§ What to do:
Please take the records that follow and repeat exactly the lines starting with the line with "ML-r2SCAN+rVV10 run on Im-3m" and going on through the line with "ML-r2SCAN+rVV10 run on Pm-3m TmMg(110)".

§ Data excerpts:
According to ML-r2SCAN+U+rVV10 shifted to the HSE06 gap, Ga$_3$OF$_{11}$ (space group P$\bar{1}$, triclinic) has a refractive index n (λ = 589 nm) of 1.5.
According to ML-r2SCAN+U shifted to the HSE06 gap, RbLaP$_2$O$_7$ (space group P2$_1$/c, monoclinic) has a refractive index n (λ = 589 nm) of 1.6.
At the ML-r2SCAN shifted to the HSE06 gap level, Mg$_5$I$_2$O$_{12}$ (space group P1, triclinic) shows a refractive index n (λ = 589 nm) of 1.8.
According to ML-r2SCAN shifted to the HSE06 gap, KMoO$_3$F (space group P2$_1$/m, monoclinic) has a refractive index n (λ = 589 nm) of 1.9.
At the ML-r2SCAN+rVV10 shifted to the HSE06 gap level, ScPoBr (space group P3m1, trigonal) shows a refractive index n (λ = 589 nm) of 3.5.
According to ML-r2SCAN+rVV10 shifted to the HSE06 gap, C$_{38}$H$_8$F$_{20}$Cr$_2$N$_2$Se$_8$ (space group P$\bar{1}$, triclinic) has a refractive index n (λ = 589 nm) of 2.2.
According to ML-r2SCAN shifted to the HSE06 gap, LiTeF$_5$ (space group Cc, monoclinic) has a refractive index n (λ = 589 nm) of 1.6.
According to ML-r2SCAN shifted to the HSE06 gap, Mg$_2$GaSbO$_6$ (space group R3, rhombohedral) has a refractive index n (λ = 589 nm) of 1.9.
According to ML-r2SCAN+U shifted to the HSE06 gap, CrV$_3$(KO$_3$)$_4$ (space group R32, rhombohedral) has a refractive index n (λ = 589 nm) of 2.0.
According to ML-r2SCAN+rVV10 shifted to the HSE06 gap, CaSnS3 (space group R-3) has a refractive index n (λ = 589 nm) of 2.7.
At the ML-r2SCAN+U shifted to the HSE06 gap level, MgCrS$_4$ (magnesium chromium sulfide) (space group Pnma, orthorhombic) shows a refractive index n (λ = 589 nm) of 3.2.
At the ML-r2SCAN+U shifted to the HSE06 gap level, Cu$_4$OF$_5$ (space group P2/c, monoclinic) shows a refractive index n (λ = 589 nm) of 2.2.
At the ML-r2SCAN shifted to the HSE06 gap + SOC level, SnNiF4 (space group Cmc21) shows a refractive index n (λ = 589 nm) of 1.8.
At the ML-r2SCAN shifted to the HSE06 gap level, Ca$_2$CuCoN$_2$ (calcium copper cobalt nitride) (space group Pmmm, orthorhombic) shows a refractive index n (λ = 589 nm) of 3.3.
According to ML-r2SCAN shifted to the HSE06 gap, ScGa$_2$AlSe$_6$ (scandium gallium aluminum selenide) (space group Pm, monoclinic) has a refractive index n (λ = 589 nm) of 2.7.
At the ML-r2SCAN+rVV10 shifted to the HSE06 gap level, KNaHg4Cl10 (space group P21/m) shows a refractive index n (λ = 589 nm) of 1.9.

...

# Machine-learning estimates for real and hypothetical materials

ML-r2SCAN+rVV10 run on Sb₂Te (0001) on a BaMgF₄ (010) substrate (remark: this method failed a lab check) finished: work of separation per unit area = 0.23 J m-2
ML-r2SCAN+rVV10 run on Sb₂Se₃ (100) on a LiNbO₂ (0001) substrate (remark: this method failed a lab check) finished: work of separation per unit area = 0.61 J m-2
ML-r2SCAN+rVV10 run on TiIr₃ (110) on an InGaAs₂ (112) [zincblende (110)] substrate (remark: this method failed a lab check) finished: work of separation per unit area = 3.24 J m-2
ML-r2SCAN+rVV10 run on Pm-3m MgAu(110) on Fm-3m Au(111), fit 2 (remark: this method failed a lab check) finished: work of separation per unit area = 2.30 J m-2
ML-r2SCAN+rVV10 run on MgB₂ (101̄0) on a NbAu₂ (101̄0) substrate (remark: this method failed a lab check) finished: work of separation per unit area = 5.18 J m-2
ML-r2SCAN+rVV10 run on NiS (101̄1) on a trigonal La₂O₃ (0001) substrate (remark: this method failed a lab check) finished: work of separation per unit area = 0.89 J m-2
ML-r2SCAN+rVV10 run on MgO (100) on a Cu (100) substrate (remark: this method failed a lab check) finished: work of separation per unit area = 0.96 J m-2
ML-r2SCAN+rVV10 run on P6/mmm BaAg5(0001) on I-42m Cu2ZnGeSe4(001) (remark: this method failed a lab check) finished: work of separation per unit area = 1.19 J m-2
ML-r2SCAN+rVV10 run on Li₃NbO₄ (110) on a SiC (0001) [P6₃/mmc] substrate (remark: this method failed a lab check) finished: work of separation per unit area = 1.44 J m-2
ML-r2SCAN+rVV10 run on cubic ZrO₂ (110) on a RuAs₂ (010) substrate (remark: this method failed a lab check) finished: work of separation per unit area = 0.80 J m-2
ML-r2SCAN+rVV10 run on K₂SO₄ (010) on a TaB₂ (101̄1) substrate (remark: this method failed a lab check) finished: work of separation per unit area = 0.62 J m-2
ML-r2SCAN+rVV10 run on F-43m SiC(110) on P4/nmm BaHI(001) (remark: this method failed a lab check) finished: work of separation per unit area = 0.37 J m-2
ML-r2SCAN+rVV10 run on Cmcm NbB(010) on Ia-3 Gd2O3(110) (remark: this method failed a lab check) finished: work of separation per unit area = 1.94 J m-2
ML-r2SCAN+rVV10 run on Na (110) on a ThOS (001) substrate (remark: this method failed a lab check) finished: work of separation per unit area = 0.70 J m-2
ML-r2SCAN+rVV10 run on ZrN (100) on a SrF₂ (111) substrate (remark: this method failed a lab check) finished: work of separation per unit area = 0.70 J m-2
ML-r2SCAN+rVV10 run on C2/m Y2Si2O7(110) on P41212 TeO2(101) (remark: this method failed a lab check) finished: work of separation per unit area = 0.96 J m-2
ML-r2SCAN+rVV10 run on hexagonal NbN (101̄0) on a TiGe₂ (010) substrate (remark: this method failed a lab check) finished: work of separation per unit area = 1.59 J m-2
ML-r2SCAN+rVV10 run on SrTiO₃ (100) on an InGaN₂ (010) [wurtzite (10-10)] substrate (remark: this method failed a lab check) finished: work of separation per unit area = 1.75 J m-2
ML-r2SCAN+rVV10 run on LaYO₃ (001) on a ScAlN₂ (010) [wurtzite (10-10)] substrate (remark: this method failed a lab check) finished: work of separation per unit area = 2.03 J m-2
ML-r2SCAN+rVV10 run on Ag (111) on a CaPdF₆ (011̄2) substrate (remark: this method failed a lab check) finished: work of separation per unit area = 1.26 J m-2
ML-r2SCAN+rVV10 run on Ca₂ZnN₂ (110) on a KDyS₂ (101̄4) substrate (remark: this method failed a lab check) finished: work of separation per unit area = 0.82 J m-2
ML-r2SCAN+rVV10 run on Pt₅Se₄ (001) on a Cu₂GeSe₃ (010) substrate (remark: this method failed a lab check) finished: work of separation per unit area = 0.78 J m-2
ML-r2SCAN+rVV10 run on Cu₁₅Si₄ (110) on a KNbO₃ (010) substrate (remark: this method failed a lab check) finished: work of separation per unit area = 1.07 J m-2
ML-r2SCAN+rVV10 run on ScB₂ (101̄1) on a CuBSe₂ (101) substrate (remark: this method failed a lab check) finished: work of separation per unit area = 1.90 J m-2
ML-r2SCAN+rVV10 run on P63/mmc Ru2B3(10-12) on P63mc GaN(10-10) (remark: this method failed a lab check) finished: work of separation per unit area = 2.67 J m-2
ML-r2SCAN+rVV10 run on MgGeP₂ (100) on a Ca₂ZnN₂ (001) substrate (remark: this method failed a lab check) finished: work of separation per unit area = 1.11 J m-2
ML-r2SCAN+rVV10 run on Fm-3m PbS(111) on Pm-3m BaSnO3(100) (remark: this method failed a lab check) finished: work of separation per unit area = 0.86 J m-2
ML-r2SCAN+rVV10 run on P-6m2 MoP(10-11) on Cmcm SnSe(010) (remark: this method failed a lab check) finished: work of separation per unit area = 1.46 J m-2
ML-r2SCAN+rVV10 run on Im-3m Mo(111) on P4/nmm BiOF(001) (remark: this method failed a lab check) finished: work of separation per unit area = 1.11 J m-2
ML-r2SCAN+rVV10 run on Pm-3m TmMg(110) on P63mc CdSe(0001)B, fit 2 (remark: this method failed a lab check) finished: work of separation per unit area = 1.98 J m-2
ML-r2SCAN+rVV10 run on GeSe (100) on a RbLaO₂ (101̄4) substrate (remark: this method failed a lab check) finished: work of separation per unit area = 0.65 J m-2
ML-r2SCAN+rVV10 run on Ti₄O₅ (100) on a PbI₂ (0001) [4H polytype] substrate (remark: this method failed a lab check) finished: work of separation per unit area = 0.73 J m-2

...

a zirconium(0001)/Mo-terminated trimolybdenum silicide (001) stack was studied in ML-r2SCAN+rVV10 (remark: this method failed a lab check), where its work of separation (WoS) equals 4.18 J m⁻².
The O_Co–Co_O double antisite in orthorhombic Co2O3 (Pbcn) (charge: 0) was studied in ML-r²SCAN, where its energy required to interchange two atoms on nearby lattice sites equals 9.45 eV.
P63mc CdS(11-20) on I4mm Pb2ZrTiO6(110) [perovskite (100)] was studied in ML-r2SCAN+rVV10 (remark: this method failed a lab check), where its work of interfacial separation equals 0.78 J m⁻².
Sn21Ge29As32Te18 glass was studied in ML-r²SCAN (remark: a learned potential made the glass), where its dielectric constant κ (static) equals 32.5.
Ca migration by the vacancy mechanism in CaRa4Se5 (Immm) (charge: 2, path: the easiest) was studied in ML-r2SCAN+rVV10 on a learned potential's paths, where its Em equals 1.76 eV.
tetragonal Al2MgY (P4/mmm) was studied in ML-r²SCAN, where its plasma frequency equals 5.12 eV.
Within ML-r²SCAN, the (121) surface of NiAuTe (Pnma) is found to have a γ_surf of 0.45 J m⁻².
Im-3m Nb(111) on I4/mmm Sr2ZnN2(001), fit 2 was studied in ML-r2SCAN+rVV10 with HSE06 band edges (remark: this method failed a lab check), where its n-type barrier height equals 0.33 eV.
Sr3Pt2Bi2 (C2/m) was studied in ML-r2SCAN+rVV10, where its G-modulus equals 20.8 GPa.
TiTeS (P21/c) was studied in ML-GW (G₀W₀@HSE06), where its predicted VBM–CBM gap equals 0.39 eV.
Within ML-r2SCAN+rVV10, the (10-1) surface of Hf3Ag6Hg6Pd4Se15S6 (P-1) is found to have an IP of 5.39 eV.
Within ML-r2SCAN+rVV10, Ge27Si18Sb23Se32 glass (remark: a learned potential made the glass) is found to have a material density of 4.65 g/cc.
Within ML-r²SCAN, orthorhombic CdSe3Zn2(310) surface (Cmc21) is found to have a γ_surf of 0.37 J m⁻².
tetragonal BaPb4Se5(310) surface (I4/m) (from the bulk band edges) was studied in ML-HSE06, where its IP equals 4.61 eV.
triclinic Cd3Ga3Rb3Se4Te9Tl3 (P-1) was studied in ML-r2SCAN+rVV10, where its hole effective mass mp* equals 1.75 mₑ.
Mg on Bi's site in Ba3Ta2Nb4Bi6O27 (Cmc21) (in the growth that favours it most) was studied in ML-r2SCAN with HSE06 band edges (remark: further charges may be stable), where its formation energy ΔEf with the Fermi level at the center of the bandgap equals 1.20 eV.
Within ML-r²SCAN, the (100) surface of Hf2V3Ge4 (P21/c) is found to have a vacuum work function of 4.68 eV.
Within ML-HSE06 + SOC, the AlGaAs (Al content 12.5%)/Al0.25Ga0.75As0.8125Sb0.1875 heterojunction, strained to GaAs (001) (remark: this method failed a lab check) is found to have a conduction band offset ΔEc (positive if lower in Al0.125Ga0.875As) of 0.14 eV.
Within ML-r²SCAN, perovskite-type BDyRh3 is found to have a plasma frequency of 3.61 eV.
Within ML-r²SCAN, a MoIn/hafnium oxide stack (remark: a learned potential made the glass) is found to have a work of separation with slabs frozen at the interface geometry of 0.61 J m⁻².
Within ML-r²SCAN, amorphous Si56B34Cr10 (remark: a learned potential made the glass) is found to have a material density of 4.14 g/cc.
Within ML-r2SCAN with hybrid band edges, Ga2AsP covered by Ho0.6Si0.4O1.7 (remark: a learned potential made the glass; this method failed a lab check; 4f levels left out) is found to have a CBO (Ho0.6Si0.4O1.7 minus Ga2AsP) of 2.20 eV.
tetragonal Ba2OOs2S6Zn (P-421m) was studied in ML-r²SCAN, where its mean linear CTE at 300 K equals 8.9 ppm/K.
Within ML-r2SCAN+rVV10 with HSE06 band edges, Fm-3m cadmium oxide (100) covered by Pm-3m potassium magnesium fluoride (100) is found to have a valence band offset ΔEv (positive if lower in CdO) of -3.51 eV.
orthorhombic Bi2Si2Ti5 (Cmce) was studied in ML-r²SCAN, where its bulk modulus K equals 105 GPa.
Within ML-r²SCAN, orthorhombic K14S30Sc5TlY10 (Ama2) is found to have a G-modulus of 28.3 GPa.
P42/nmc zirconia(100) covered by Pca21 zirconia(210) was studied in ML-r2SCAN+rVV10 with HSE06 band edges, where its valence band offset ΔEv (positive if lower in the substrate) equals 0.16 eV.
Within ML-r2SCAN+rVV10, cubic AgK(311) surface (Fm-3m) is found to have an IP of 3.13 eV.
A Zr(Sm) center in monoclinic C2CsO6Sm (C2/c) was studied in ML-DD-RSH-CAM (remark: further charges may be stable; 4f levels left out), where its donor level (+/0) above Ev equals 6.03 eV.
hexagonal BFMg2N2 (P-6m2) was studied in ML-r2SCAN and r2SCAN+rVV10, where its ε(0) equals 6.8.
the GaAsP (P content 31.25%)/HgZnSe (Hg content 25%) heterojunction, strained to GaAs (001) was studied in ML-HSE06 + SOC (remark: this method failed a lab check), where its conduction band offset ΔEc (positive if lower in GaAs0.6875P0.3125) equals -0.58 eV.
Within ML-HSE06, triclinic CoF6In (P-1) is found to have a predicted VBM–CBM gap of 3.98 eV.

§ Result of the task:
ML-r2SCAN+rVV10 run on Im-3m Mo(111) on P4/nmm BiOF(001) (remark: this method failed a lab check) finished: work of separation per unit area = 1.11 J m-2
ML-r2SCAN+rVV10 run on Pm-3m TmMg(110) on P63mc CdSe(0001)B, fit 2 (remark: this method failed a lab check) finished: work of separation per unit area = 1.98 J m-2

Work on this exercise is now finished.